● Task details: Go through the lines below. Copy those with "neutral".

○ ○ ○ ○

Surrogate-model predictions

Within surrogate HSE06, Ti on Hf's site next to interstitial Hf in HfO2 (space group Pca21) is found to have a binding energy (positive if they attract) (Fermi level at the conduction band's bottom) of 0.23 eV.
Within ML-estimated HSE06, Zn on La's site next to Zr on La's site in hexagonal La2O3 (space group P-3m1) is found to have a binding energy (positive if they attract) (Zn_La(-3) + Zr_La(-1) → Zn_La–Zr_La(-4)) of 0.24 eV.
Within ML-predicted HSE06, As on O's site next to La on Al's site in alpha-Al2O3 (space group R-3c) is found to have a binding energy (positive if they attract) (between neutral defects) of 0.54 eV.
Mo-site W paired with Mo-site Ta in 2H-molybdenum disulfide (space group P63/mmc) was studied in ML-HSE06, where its binding energy (positive if they attract) (Fermi level at the conduction band's bottom) equals -0.13 eV.
Within ML-predicted HSE06, Ga-site Hf paired with Ga on the N site in gallium nitride is found to have a binding energy (positive if they attract) (Ga_N(-2) + Hf_Ga(+1) → Ga_N–Hf_Ga(-1)) of 1.3 eV.
A Cr interstitial defect paired with Ga-site Sc in gallium arsenide was studied in ML-predicted HSE06, where its binding energy (positive if they attract) (Sc_Ga(0) + Cr_i(+1) → Sc_Ga–Cr_i(+1)) equals 0.23 eV.
Within ML-estimated HSE06, a Co interstitial defect paired with O-site C in zinc oxide is found to have a binding energy (positive if they attract) (C_O(-1) + Co_i(+1) → C_O–Co_i(0)) of 1.24 eV.
Within estimated HSE06, N on O's site next to Sn on Zr's site in monoclinic ZrO2 (space group P21/c) is found to have a binding energy (positive if they attract) (N_O(+3) + Sn_Zr(0) → N_O–Sn_Zr(+3)) of 0.85 eV.
A N interstitial paired with N-site C in aluminum nitride was studied in estimated HSE06, where its binding energy (positive if they attract) (between neutral defects) equals 2.75 eV.
Within ML-HSE06, B-site Ti paired with B-site Nb in boron nitride (space group F-43m) is found to have a binding energy (positive if they attract) (Nb_B(0) + Ti_B(0) → Nb_B–Ti_B(0)) of 1.35 eV.
A H interstitial defect paired with a Cu interstitial defect in low quartz (silica) was studied in ML-predicted HSE06, where its binding energy (positive if they attract) (Fermi level at the valence band's top) equals -1.79 eV.
Si-site K paired with N-site As in beta-silicon nitride (space group P63/m) was studied in ML-HSE06, where its binding energy (positive if they attract) (As_N(0) + K_Si(-3) → As_N–K_Si(-3)) equals 0.48 eV.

○ ○ ○ ○

● Answer space:
Within ML-predicted HSE06, As on O's site next to La on Al's site in alpha-Al2O3 (space group R-3c) is found to have a binding energy (positive if they attract) (between neutral defects) of 0.54 eV.
A N interstitial paired with N-site C in aluminum nitride was studied in estimated HSE06, where its binding energy (positive if they attract) (between neutral defects) equals 2.75 eV.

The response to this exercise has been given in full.